#### Task directions
Every record needs to be restated word for word.

Collection entries
● ● ● ●

crystal & functional & remark & W$_{sep}$ [J m⁻²] \\
\hline
mercuric iodide (001) covered by strontium fluoride (110) & ML-r2SCAN+rVV10 & this method failed a lab check & 0.2 \\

{"compound": "tetragonal Sr2Rh4ZnGe3 (strontium rhodium zinc germanide)", "space_group": "P-4m2", "system": "interstitial Zn diffusion, path: the easiest", "method": "ML-r²SCAN on a learned potential's paths", "migration energy [eV]": 0.49}
{"compound": "AlSb0.6875As0.3125/Ga0.1875In0.8125As interface, coherently strained to (001)-oriented GaSb", "method": "ML-HSE06 + spin-orbit coupling", "remark": "this method failed a lab check", "valence band offset of AlAs0.3125Sb0.6875 with respect to In0.8125Ga0.1875As [eV]": 0.03}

# Output of a DFT surrogate for real and hypothetical materials (not calculations)

[ML-r2SCAN+rVV10 with HSE06 band edges] monolayer arsenene on Ti(0001) (remark: this method failed a lab check): electron barrier = 1.14 eV
[ML-DFT-r2SCAN] Au5CuZn3 [I4mm, No. 107]: shear modulus = 23.1 GPa
[ML-r2SCAN with hybrid band edges] amorphous Zr0.7Mg0.3O1.7 on monolayer WS2 (remark: a learned potential made the glass; this method failed a lab check): electron barrier = 2.06 eV
[ML-DFT-HSE06] Ba3ZnPtO6 [R-3c, No. 167], (11-20)-oriented surface, from the bulk band edges: ionization energy = 3.68 eV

Task: estimate the ML-hybrid DFT (HSE06) result for a Cs antisite on the S site (Cs_{S}) in Cs5Cr2S6 (cesium chromium sulfide) (P1) (remark: further charges may be stable).
Answer: (+1/0) thermodynamic transition level above the valence band edge 0.83 eV

Q: What does ML-DFT (LDA) give for the (101) surface of Ca2NiPdZn (Imm2)?
A: The electron work function is 3.09 eV.

Q: What does ML-DFT (r2SCAN) give for a ScNi2 contact to Cd2SeTe(001)?
A: The specific interfacial energy is 0.06 J/m².

Q: What does ML-DFT (r2SCAN) give for half-Heusler PdDySb?
A: The E_f is -1.27 eV atom⁻¹.

Task: estimate the ML-r2SCAN+rVV10 result for a magnesium(0001) contact to 1L-ZrSe2.
Answer: unrelaxed separation energy per unit area 0.76 J/m²

Task: estimate the ML-DFT (r2SCAN) result for NdMo6Te8 (neodymium molybdenum telluride) (R-3).
Answer: direction-averaged coefficient of linear thermal expansion (CLTE) at 300 K 11.2 ×10⁻⁶ K⁻¹

Task: estimate the ML-r2SCAN+rVV10 result for the cobalt aluminide (110)/indium oxide (11−20) (corundum type) interface (remark: this method failed a lab check).
Answer: interfacial cleavage energy 2.30 J/m²

Task: estimate the ML-r2SCAN with hybrid band edges result for the interface between a-AlYO3 and 1L-WSe2 (remark: a learned potential made the glass; this method failed a lab check).
Answer: conduction band offset (barrier for electrons) 2.27 eV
According to ML-r2SCAN meta-GGA, amorphous silicon yttrium strontium oxynitride (Si0.75Y0.14Sr0.11O1.027N0.529) (remark: a learned potential made the glass) has a predicted band gap (tail states included) of 3.55 eV.
According to ML-HSE06 hybrid DFT, amorphous Ga14S86 (remark: a learned potential made the glass) has a predicted electronic band gap ignoring tail states of 2.46 eV.
According to ML-r²SCAN+D3, amorphous Te0.49Ge0.3S0.21 (remark: a learned potential made the glass) has a predicted electronic band gap ignoring tail states of 1.11 eV.
According to ML-HSE06 hybrid DFT, amorphous S0.56Ge0.32Se0.12 (remark: a learned potential made the glass) has a predicted electronic band gap ignoring tail states of 2.88 eV.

● ● ● ●

#### Expected answer
crystal & functional & remark & W$_{sep}$ [J m⁻²] \\
\hline
mercuric iodide (001) covered by strontium fluoride (110) & ML-r2SCAN+rVV10 & this method failed a lab check & 0.2 \\

{"compound": "tetragonal Sr2Rh4ZnGe3 (strontium rhodium zinc germanide)", "space_group": "P-4m2", "system": "interstitial Zn diffusion, path: the easiest", "method": "ML-r²SCAN on a learned potential's paths", "migration energy [eV]": 0.49}
{"compound": "AlSb0.6875As0.3125/Ga0.1875In0.8125As interface, coherently strained to (001)-oriented GaSb", "method": "ML-HSE06 + spin-orbit coupling", "remark": "this method failed a lab check", "valence band offset of AlAs0.3125Sb0.6875 with respect to In0.8125Ga0.1875As [eV]": 0.03}

# Output of a DFT surrogate for real and hypothetical materials (not calculations)

[ML-r2SCAN+rVV10 with HSE06 band edges] monolayer arsenene on Ti(0001) (remark: this method failed a lab check): electron barrier = 1.14 eV
[ML-DFT-r2SCAN] Au5CuZn3 [I4mm, No. 107]: shear modulus = 23.1 GPa
[ML-r2SCAN with hybrid band edges] amorphous Zr0.7Mg0.3O1.7 on monolayer WS2 (remark: a learned potential made the glass; this method failed a lab check): electron barrier = 2.06 eV
[ML-DFT-HSE06] Ba3ZnPtO6 [R-3c, No. 167], (11-20)-oriented surface, from the bulk band edges: ionization energy = 3.68 eV

Task: estimate the ML-hybrid DFT (HSE06) result for a Cs antisite on the S site (Cs_{S}) in Cs5Cr2S6 (cesium chromium sulfide) (P1) (remark: further charges may be stable).
Answer: (+1/0) thermodynamic transition level above the valence band edge 0.83 eV

Q: What does ML-DFT (LDA) give for the (101) surface of Ca2NiPdZn (Imm2)?
A: The electron work function is 3.09 eV.

Q: What does ML-DFT (r2SCAN) give for a ScNi2 contact to Cd2SeTe(001)?
A: The specific interfacial energy is 0.06 J/m².

Q: What does ML-DFT (r2SCAN) give for half-Heusler PdDySb?
A: The E_f is -1.27 eV atom⁻¹.

Task: estimate the ML-r2SCAN+rVV10 result for a magnesium(0001) contact to 1L-ZrSe2.
Answer: unrelaxed separation energy per unit area 0.76 J/m²

Task: estimate the ML-DFT (r2SCAN) result for NdMo6Te8 (neodymium molybdenum telluride) (R-3).
Answer: direction-averaged coefficient of linear thermal expansion (CLTE) at 300 K 11.2 ×10⁻⁶ K⁻¹

Task: estimate the ML-r2SCAN+rVV10 result for the cobalt aluminide (110)/indium oxide (11−20) (corundum type) interface (remark: this method failed a lab check).
Answer: interfacial cleavage energy 2.30 J/m²

Task: estimate the ML-r2SCAN with hybrid band edges result for the interface between a-AlYO3 and 1L-WSe2 (remark: a learned potential made the glass; this method failed a lab check).
Answer: conduction band offset (barrier for electrons) 2.27 eV
According to ML-r2SCAN meta-GGA, amorphous silicon yttrium strontium oxynitride (Si0.75Y0.14Sr0.11O1.027N0.529) (remark: a learned potential made the glass) has a predicted band gap (tail states included) of 3.55 eV.
According to ML-HSE06 hybrid DFT, amorphous Ga14S86 (remark: a learned potential made the glass) has a predicted electronic band gap ignoring tail states of 2.46 eV.
According to ML-r²SCAN+D3, amorphous Te0.49Ge0.3S0.21 (remark: a learned potential made the glass) has a predicted electronic band gap ignoring tail states of 1.11 eV.
According to ML-HSE06 hybrid DFT, amorphous S0.56Ge0.32Se0.12 (remark: a learned potential made the glass) has a predicted electronic band gap ignoring tail states of 2.88 eV.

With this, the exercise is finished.